> What you are asked to do:
In the records below, find the line that contains "0.95 eV (layer-type" and the line that contains "the Na site". Set down exactly those lines and every line between them, and nothing more.

> Exercise materials:
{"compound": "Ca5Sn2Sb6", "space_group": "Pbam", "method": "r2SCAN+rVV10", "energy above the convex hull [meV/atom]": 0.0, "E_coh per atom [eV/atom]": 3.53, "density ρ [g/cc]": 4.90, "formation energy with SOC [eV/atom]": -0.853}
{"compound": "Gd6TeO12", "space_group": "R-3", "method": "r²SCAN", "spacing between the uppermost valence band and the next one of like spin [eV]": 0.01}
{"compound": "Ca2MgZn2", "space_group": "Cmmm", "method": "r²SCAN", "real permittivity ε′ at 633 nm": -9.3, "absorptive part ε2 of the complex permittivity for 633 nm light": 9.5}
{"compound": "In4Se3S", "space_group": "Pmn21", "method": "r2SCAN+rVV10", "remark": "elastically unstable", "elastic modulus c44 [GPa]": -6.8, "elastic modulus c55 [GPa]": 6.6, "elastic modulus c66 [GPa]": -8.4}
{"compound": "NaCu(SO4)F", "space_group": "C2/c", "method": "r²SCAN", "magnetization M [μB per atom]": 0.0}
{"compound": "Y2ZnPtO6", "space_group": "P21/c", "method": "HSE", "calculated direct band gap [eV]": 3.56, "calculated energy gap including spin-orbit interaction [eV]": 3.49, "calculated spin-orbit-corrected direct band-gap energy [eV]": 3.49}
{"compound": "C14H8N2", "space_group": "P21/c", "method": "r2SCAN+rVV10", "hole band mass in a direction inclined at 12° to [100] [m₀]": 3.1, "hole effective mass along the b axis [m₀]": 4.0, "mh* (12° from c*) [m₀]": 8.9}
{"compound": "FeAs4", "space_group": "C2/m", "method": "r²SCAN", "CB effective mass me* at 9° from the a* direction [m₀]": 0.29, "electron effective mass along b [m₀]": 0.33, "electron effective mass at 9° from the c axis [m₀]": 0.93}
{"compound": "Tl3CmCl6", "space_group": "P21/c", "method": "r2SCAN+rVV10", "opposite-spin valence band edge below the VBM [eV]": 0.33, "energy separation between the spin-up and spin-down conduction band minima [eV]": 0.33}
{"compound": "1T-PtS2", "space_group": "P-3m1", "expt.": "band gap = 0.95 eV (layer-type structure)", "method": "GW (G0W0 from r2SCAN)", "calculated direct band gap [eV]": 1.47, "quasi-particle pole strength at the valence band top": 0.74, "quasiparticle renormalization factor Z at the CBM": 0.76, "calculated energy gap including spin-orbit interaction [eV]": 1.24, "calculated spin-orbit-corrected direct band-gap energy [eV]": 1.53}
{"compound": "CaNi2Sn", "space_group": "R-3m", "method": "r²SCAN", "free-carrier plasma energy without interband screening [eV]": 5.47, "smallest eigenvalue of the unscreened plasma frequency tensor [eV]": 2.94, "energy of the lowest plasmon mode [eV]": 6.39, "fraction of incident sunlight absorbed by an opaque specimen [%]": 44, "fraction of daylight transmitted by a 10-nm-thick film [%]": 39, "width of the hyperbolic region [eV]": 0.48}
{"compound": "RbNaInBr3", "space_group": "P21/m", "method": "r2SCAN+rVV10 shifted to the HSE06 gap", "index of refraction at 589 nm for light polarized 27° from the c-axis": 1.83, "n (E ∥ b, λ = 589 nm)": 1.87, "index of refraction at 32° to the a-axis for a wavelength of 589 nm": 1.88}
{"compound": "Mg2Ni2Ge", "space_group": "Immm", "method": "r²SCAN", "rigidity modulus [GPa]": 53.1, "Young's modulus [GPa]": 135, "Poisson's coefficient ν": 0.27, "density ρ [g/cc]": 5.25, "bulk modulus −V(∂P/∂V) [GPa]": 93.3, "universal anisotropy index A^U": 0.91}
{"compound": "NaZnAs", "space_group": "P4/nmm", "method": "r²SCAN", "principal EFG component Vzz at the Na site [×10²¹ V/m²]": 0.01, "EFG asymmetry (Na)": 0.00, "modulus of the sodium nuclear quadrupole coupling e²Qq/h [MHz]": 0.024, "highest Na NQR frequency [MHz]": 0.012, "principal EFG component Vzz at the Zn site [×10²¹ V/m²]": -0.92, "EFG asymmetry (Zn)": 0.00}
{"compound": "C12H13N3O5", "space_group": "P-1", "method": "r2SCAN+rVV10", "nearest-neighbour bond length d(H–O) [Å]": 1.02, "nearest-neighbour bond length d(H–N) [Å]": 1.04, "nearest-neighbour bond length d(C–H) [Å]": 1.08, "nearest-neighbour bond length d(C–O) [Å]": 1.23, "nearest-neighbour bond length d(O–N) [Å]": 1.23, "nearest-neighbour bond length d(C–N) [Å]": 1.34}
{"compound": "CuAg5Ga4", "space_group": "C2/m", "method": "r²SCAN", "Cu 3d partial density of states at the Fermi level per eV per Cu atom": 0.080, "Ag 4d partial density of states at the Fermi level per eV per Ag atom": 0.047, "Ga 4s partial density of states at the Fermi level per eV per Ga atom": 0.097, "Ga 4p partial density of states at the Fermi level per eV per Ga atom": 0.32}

> Solved exercise:
{"compound": "1T-PtS2", "space_group": "P-3m1", "expt.": "band gap = 0.95 eV (layer-type structure)", "method": "GW (G0W0 from r2SCAN)", "calculated direct band gap [eV]": 1.47, "quasi-particle pole strength at the valence band top": 0.74, "quasiparticle renormalization factor Z at the CBM": 0.76, "calculated energy gap including spin-orbit interaction [eV]": 1.24, "calculated spin-orbit-corrected direct band-gap energy [eV]": 1.53}
{"compound": "CaNi2Sn", "space_group": "R-3m", "method": "r²SCAN", "free-carrier plasma energy without interband screening [eV]": 5.47, "smallest eigenvalue of the unscreened plasma frequency tensor [eV]": 2.94, "energy of the lowest plasmon mode [eV]": 6.39, "fraction of incident sunlight absorbed by an opaque specimen [%]": 44, "fraction of daylight transmitted by a 10-nm-thick film [%]": 39, "width of the hyperbolic region [eV]": 0.48}
{"compound": "RbNaInBr3", "space_group": "P21/m", "method": "r2SCAN+rVV10 shifted to the HSE06 gap", "index of refraction at 589 nm for light polarized 27° from the c-axis": 1.83, "n (E ∥ b, λ = 589 nm)": 1.87, "index of refraction at 32° to the a-axis for a wavelength of 589 nm": 1.88}
{"compound": "Mg2Ni2Ge", "space_group": "Immm", "method": "r²SCAN", "rigidity modulus [GPa]": 53.1, "Young's modulus [GPa]": 135, "Poisson's coefficient ν": 0.27, "density ρ [g/cc]": 5.25, "bulk modulus −V(∂P/∂V) [GPa]": 93.3, "universal anisotropy index A^U": 0.91}
{"compound": "NaZnAs", "space_group": "P4/nmm", "method": "r²SCAN", "principal EFG component Vzz at the Na site [×10²¹ V/m²]": 0.01, "EFG asymmetry (Na)": 0.00, "modulus of the sodium nuclear quadrupole coupling e²Qq/h [MHz]": 0.024, "highest Na NQR frequency [MHz]": 0.012, "principal EFG component Vzz at the Zn site [×10²¹ V/m²]": -0.92, "EFG asymmetry (Zn)": 0.00}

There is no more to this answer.